Problem details. Which lines of the entries contain the string "moments"? Please find them and copy them.

Provided data.
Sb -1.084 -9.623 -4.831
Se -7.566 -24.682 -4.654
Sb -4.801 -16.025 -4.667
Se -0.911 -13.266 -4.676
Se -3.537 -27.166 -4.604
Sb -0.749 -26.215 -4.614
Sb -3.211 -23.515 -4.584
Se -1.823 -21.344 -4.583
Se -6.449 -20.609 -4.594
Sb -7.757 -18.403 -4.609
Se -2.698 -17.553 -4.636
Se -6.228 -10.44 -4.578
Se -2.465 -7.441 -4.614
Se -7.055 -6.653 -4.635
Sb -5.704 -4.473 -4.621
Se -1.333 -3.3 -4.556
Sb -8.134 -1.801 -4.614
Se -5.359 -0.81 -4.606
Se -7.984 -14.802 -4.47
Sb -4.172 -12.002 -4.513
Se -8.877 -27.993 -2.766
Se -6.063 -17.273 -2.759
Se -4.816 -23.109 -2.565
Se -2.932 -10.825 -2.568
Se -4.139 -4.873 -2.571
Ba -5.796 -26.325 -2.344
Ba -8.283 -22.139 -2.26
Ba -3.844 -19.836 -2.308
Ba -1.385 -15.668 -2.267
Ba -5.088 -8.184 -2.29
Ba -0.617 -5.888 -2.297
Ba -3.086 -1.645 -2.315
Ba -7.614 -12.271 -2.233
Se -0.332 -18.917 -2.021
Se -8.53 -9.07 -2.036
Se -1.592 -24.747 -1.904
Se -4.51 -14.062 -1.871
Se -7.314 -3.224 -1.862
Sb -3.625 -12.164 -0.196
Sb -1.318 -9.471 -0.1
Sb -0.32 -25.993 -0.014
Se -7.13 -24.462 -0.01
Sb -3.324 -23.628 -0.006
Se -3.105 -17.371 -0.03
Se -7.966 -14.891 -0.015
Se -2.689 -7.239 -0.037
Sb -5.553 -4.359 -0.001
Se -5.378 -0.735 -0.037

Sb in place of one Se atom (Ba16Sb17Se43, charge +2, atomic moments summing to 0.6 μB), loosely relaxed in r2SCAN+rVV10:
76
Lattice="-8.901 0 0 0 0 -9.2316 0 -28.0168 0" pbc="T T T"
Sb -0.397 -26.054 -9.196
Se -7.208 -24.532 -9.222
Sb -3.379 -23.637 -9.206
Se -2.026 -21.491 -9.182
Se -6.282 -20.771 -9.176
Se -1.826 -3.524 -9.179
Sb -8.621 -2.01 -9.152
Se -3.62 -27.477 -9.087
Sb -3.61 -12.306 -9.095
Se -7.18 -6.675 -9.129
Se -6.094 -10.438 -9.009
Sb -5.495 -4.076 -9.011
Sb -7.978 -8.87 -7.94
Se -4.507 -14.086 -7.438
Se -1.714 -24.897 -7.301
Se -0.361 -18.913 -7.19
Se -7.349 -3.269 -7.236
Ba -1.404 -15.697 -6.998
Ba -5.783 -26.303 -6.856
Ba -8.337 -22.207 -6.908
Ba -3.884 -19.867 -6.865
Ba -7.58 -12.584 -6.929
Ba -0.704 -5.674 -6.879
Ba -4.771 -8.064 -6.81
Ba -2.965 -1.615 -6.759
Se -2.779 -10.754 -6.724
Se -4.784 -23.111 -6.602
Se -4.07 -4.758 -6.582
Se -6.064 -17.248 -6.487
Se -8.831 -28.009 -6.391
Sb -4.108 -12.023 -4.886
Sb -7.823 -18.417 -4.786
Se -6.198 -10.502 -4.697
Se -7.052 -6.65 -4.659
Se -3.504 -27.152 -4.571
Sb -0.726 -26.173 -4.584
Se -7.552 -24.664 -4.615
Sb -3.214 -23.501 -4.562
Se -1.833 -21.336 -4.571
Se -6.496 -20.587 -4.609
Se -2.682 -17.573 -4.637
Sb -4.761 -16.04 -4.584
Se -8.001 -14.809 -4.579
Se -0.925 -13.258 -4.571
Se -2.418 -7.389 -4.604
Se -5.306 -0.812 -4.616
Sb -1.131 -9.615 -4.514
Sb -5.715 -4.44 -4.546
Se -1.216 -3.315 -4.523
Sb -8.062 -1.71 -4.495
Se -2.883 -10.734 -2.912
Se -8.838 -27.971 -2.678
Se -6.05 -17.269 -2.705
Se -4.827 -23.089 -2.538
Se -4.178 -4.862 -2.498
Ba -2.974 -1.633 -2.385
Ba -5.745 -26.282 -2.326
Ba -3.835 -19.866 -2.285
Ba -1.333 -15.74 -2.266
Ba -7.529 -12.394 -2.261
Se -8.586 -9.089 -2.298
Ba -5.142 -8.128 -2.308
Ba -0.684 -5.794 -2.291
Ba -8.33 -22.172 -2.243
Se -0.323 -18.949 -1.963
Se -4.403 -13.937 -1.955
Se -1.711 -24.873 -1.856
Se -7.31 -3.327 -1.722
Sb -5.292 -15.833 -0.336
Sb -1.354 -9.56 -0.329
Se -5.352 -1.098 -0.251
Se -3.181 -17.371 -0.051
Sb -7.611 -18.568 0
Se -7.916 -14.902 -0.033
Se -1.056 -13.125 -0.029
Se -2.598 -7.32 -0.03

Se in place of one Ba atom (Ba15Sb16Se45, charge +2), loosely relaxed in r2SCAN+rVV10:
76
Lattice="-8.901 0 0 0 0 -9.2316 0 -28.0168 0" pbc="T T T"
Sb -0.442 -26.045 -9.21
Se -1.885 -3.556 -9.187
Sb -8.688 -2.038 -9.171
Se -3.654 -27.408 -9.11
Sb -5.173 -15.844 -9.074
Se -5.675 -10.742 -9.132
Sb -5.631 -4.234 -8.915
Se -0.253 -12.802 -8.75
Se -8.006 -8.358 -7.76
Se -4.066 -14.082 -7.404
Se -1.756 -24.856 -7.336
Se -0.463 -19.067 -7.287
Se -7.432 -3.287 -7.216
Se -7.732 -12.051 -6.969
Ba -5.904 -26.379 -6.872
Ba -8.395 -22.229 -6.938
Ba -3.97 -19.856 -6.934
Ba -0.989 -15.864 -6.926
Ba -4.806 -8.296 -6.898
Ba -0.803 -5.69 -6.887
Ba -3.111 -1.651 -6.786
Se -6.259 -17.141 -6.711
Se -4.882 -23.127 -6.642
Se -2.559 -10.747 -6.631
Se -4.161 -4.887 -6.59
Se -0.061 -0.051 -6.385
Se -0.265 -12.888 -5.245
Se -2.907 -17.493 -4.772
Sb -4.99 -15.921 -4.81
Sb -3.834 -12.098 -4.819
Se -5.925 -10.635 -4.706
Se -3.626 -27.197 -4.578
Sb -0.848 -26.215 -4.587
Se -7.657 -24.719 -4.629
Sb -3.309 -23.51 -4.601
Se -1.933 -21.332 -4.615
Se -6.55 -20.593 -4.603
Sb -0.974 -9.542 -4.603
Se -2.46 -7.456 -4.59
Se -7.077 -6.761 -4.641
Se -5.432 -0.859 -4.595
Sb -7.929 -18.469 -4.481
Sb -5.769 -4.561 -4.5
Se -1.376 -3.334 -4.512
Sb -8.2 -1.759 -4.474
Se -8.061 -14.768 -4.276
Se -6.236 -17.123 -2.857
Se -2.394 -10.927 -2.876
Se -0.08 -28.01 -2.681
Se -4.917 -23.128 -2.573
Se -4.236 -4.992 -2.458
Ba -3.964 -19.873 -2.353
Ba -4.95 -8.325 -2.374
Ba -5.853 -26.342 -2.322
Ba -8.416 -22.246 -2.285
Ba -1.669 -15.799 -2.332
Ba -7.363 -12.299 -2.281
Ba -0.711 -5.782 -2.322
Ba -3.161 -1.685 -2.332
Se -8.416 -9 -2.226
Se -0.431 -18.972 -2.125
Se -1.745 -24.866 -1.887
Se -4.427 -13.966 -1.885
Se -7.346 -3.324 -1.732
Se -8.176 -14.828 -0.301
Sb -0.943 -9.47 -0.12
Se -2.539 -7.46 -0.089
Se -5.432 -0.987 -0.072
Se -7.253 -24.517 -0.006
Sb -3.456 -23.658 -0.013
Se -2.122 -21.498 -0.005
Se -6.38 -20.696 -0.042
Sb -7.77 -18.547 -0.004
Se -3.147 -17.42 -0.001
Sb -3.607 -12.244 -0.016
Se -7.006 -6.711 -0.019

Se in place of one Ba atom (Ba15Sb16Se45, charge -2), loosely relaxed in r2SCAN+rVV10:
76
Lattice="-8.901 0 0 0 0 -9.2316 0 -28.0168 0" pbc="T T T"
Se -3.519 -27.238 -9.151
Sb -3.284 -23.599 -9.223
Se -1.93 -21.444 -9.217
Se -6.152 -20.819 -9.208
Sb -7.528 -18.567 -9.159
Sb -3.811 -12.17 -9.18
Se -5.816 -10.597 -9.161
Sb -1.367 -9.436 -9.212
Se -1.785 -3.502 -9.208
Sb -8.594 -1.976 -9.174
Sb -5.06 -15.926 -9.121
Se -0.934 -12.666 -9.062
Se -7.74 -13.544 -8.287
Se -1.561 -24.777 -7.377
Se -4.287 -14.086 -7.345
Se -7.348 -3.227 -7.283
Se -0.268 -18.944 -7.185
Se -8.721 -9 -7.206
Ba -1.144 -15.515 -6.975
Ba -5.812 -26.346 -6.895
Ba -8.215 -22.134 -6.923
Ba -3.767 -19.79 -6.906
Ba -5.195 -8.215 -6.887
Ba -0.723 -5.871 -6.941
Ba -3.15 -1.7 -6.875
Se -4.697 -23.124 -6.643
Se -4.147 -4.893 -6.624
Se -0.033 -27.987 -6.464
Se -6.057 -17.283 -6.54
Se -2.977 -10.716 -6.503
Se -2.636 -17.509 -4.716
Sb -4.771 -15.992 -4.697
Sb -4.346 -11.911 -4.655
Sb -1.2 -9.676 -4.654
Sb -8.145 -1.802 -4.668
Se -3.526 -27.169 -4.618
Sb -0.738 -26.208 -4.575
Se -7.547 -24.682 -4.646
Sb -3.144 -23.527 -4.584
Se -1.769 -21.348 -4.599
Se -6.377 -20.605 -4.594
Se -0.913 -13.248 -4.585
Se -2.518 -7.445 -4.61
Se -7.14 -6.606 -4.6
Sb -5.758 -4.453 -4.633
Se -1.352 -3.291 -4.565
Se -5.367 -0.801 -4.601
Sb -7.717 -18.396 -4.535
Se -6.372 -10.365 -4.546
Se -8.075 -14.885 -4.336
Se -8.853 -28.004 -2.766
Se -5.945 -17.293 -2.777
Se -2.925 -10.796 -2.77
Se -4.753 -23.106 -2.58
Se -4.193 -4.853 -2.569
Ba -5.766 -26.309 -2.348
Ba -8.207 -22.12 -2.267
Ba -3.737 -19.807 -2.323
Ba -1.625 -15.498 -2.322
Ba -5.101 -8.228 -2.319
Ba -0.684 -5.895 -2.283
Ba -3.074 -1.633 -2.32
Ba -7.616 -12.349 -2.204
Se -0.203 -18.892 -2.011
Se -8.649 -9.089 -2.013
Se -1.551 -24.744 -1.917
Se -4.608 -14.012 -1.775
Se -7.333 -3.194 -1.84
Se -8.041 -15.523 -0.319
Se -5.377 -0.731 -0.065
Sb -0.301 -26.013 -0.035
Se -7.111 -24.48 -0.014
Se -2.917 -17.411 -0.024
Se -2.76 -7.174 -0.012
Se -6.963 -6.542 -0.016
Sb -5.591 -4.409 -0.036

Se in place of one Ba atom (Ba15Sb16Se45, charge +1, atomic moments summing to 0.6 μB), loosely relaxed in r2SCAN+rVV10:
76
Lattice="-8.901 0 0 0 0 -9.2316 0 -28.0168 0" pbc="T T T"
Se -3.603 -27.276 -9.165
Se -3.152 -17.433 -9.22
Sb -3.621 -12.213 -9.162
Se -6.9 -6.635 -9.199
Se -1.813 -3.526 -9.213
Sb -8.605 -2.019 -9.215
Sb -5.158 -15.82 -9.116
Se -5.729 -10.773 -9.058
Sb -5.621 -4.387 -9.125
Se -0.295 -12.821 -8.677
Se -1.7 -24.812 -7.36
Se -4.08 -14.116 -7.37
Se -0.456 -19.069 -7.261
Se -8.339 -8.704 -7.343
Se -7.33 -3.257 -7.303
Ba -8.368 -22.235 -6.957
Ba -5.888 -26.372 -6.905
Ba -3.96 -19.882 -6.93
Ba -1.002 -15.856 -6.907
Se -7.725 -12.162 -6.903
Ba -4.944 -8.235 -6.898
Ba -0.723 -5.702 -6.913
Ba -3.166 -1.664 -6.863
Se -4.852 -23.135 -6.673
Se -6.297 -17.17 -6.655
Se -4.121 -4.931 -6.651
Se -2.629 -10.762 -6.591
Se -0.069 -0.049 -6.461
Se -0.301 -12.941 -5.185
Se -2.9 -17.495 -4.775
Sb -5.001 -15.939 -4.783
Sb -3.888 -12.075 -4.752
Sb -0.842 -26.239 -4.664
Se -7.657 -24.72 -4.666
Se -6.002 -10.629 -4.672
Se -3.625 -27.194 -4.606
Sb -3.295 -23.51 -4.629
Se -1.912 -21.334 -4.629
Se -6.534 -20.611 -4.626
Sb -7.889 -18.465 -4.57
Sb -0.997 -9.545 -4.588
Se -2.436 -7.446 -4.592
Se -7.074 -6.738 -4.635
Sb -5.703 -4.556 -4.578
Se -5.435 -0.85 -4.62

Written answer.
Sb in place of one Se atom (Ba16Sb17Se43, charge +2, atomic moments summing to 0.6 μB), loosely relaxed in r2SCAN+rVV10:
Se in place of one Ba atom (Ba15Sb16Se45, charge +1, atomic moments summing to 0.6 μB), loosely relaxed in r2SCAN+rVV10:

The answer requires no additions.